- [Exercise details]:
Once the line holding "# ML-estimated Debye" is found in the listing below, write it out and each later line exactly, up to and including the one holding "thickness coupling coefficient".
Top of Records
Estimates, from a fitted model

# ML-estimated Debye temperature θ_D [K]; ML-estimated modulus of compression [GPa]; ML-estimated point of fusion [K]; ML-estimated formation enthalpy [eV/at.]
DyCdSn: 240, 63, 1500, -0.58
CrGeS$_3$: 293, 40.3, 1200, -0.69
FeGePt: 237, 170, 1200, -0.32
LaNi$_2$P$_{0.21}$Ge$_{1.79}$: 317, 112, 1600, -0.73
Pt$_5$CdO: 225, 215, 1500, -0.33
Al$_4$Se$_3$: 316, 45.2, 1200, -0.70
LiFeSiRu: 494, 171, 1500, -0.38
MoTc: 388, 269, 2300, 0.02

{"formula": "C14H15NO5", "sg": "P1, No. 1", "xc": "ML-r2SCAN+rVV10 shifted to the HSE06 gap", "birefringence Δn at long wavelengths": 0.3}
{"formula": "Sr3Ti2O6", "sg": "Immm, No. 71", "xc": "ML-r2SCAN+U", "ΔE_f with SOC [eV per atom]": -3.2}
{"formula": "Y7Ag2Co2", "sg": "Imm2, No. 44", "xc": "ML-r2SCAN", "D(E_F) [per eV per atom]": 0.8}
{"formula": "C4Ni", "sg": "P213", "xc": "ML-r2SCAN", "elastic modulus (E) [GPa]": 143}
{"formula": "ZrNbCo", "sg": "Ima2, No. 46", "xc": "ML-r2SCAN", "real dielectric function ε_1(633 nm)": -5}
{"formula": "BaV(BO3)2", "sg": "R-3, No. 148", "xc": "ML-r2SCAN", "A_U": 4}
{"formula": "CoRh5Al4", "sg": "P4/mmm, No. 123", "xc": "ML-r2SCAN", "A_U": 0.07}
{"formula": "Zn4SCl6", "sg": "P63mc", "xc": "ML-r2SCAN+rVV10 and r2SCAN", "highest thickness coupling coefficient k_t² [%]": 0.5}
Bottom of Records
Top of Records
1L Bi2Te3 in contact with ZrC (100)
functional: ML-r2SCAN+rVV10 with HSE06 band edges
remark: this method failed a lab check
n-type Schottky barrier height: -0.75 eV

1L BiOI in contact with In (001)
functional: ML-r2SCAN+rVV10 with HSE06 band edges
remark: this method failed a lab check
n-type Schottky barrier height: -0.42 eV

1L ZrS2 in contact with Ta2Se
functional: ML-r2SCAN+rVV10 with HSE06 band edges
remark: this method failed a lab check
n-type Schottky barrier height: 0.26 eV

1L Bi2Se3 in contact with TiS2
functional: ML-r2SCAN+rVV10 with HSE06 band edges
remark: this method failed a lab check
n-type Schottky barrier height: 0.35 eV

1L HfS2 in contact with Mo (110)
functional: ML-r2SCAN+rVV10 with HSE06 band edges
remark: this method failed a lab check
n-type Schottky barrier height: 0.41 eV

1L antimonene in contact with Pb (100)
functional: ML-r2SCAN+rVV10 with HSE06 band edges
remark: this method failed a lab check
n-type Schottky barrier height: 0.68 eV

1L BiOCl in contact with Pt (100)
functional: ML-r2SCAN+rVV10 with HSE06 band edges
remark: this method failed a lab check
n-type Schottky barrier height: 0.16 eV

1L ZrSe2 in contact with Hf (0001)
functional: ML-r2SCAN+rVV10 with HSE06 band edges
Bottom of Records
- [Task output]:
# ML-estimated Debye temperature θ_D [K]; ML-estimated modulus of compression [GPa]; ML-estimated point of fusion [K]; ML-estimated formation enthalpy [eV/at.]
DyCdSn: 240, 63, 1500, -0.58
CrGeS$_3$: 293, 40.3, 1200, -0.69
FeGePt: 237, 170, 1200, -0.32
LaNi$_2$P$_{0.21}$Ge$_{1.79}$: 317, 112, 1600, -0.73
Pt$_5$CdO: 225, 215, 1500, -0.33
Al$_4$Se$_3$: 316, 45.2, 1200, -0.70
LiFeSiRu: 494, 171, 1500, -0.38
MoTc: 388, 269, 2300, 0.02

{"formula": "C14H15NO5", "sg": "P1, No. 1", "xc": "ML-r2SCAN+rVV10 shifted to the HSE06 gap", "birefringence Δn at long wavelengths": 0.3}
{"formula": "Sr3Ti2O6", "sg": "Immm, No. 71", "xc": "ML-r2SCAN+U", "ΔE_f with SOC [eV per atom]": -3.2}
{"formula": "Y7Ag2Co2", "sg": "Imm2, No. 44", "xc": "ML-r2SCAN", "D(E_F) [per eV per atom]": 0.8}
{"formula": "C4Ni", "sg": "P213", "xc": "ML-r2SCAN", "elastic modulus (E) [GPa]": 143}
{"formula": "ZrNbCo", "sg": "Ima2, No. 46", "xc": "ML-r2SCAN", "real dielectric function ε_1(633 nm)": -5}
{"formula": "BaV(BO3)2", "sg": "R-3, No. 148", "xc": "ML-r2SCAN", "A_U": 4}
{"formula": "CoRh5Al4", "sg": "P4/mmm, No. 123", "xc": "ML-r2SCAN", "A_U": 0.07}
{"formula": "Zn4SCl6", "sg": "P63mc", "xc": "ML-r2SCAN+rVV10 and r2SCAN", "highest thickness coupling coefficient k_t² [%]": 0.5}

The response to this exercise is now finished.